*Task goal*.
Would you set down every entry again, exactly as written?

*Given data*.
| crystal | space group | case | method | remark | result |
|---|---|---|---|---|---|
| AgTcO4 (silver technetium oxide) | #88 | (001) facet, 11.1 Å slab | LDA | - | specific surface energy 0.39 J m⁻² |
| HfSiC2 | #160 | As_C center (next to 1 Hf and 3 Si), 1 in every 14 substituted | LDA | - | lattice parameter along the a axis 3.310 Å; cell length c 16.70 Å; average distance from the impurity site to the 4 nearest atoms 2.502 Å; change in cell volume per atom 3.708 % |
| Co3NiSi8 (cobalt nickel silicide) | #139 | Co_i (q = 0) center, cell size N_atoms = 24 | r²SCAN | - | density of states within about 0.4 eV of the Fermi energy 0.215 states/eV per atom |
| (110)-oriented CsCl-type NiMn surface | - | 10.1 Å slab | GGA-PBE | - | magnetization M 2.17 μB/atom |
| (11-20)-oriented Zn2SSe surface | #160 | 5.8 Å slab | LDA | - | specific surface energy 0.60 J m⁻² |
| Hf2TiS6 (hafnium titanium sulfide) | #164 | In_Hf center, 25% In-doped | rev-vdW-DF2 | doubtful | total spin magnetic moment of the cell 0.162 Bohr magnetons; largest on-site spin moment 0.040 Bohr magnetons |
| (001)-oriented monoclinic Co3Se4 surface | - | 15.8 Å slab | GGA-PBEsol | - | magnetization M 0.11 μB/atom |
| (010)-oriented GaAl2PAs2 surface | #44 | 12.0 Å slab | HSE06@PBE | - | ionisation energy 5.67 eV |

Ga5P2As3 (I-4m2) (-1.6% biaxial strain parallel to (001)) was studied in LDA (remark: doubtful), where its electron effective mass m* equals 0.07 m_0. ScInAl2N4 (I-4) was studied in LDA, where its electron effective mass m* equals 0.34 m_0. Within WC, GaAlO3 (Cm) is found to have an electron effective mass m* of 0.31 m_0. Within PBE+D3(BJ), SnSSe (Cm) (biaxially strained by +2% in the (001) plane, cell otherwise fixed) is found to have an electron effective mass m* of 0.35 m_0. Within optB88-vdW, Sr2ZrPbO6 (Fm-3m) (lattice fixed to that of Ba2ZrPbO6) is found to have an electron effective mass m* of 0.37 m_0. Within PBE, Cs4ZrSnI12 (R-3m) (+1.5% biaxial strain in the (11-20) plane) is found to have an electron effective mass m* of 0.49 m_0. ScTaO4 (Pbcn) was studied in PBE, where its electron effective mass m* equals 0.98 m_0. Within PBEsol, BaSrHfTiO6 (Pmmm) (+1% biaxial strain parallel to (100)) is found to have an electron effective mass m* of 0.63 m_0. Within PBEsol, MgZnSe2 (R3m) is found to have an electron effective mass m* of 0.13 m_0. CdGeBr6 (R3) was studied in LDA, where its electron effective mass m* equals 0.36 m_0. Rb4TiPtBr12 (P-3m1) was studied in PBEsol, where its electron effective mass m* equals 0.75 m_0. Within mBJ, ZnSiN2 (R3m) is found to have an electron effective mass m* of 0.29 m_0.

*Written solution*.
| crystal | space group | case | method | remark | result |
|---|---|---|---|---|---|
| AgTcO4 (silver technetium oxide) | #88 | (001) facet, 11.1 Å slab | LDA | - | specific surface energy 0.39 J m⁻² |
| HfSiC2 | #160 | As_C center (next to 1 Hf and 3 Si), 1 in every 14 substituted | LDA | - | lattice parameter along the a axis 3.310 Å; cell length c 16.70 Å; average distance from the impurity site to the 4 nearest atoms 2.502 Å; change in cell volume per atom 3.708 % |
| Co3NiSi8 (cobalt nickel silicide) | #139 | Co_i (q = 0) center, cell size N_atoms = 24 | r²SCAN | - | density of states within about 0.4 eV of the Fermi energy 0.215 states/eV per atom |
| (110)-oriented CsCl-type NiMn surface | - | 10.1 Å slab | GGA-PBE | - | magnetization M 2.17 μB/atom |
| (11-20)-oriented Zn2SSe surface | #160 | 5.8 Å slab | LDA | - | specific surface energy 0.60 J m⁻² |
| Hf2TiS6 (hafnium titanium sulfide) | #164 | In_Hf center, 25% In-doped | rev-vdW-DF2 | doubtful | total spin magnetic moment of the cell 0.162 Bohr magnetons; largest on-site spin moment 0.040 Bohr magnetons |
| (001)-oriented monoclinic Co3Se4 surface | - | 15.8 Å slab | GGA-PBEsol | - | magnetization M 0.11 μB/atom |
| (010)-oriented GaAl2PAs2 surface | #44 | 12.0 Å slab | HSE06@PBE | - | ionisation energy 5.67 eV |

Ga5P2As3 (I-4m2) (-1.6% biaxial strain parallel to (001)) was studied in LDA (remark: doubtful), where its electron effective mass m* equals 0.07 m_0. ScInAl2N4 (I-4) was studied in LDA, where its electron effective mass m* equals 0.34 m_0. Within WC, GaAlO3 (Cm) is found to have an electron effective mass m* of 0.31 m_0. Within PBE+D3(BJ), SnSSe (Cm) (biaxially strained by +2% in the (001) plane, cell otherwise fixed) is found to have an electron effective mass m* of 0.35 m_0. Within optB88-vdW, Sr2ZrPbO6 (Fm-3m) (lattice fixed to that of Ba2ZrPbO6) is found to have an electron effective mass m* of 0.37 m_0. Within PBE, Cs4ZrSnI12 (R-3m) (+1.5% biaxial strain in the (11-20) plane) is found to have an electron effective mass m* of 0.49 m_0. ScTaO4 (Pbcn) was studied in PBE, where its electron effective mass m* equals 0.98 m_0. Within PBEsol, BaSrHfTiO6 (Pmmm) (+1% biaxial strain parallel to (100)) is found to have an electron effective mass m* of 0.63 m_0. Within PBEsol, MgZnSe2 (R3m) is found to have an electron effective mass m* of 0.13 m_0. CdGeBr6 (R3) was studied in LDA, where its electron effective mass m* equals 0.36 m_0. Rb4TiPtBr12 (P-3m1) was studied in PBEsol, where its electron effective mass m* equals 0.75 m_0. Within mBJ, ZnSiN2 (R3m) is found to have an electron effective mass m* of 0.29 m_0.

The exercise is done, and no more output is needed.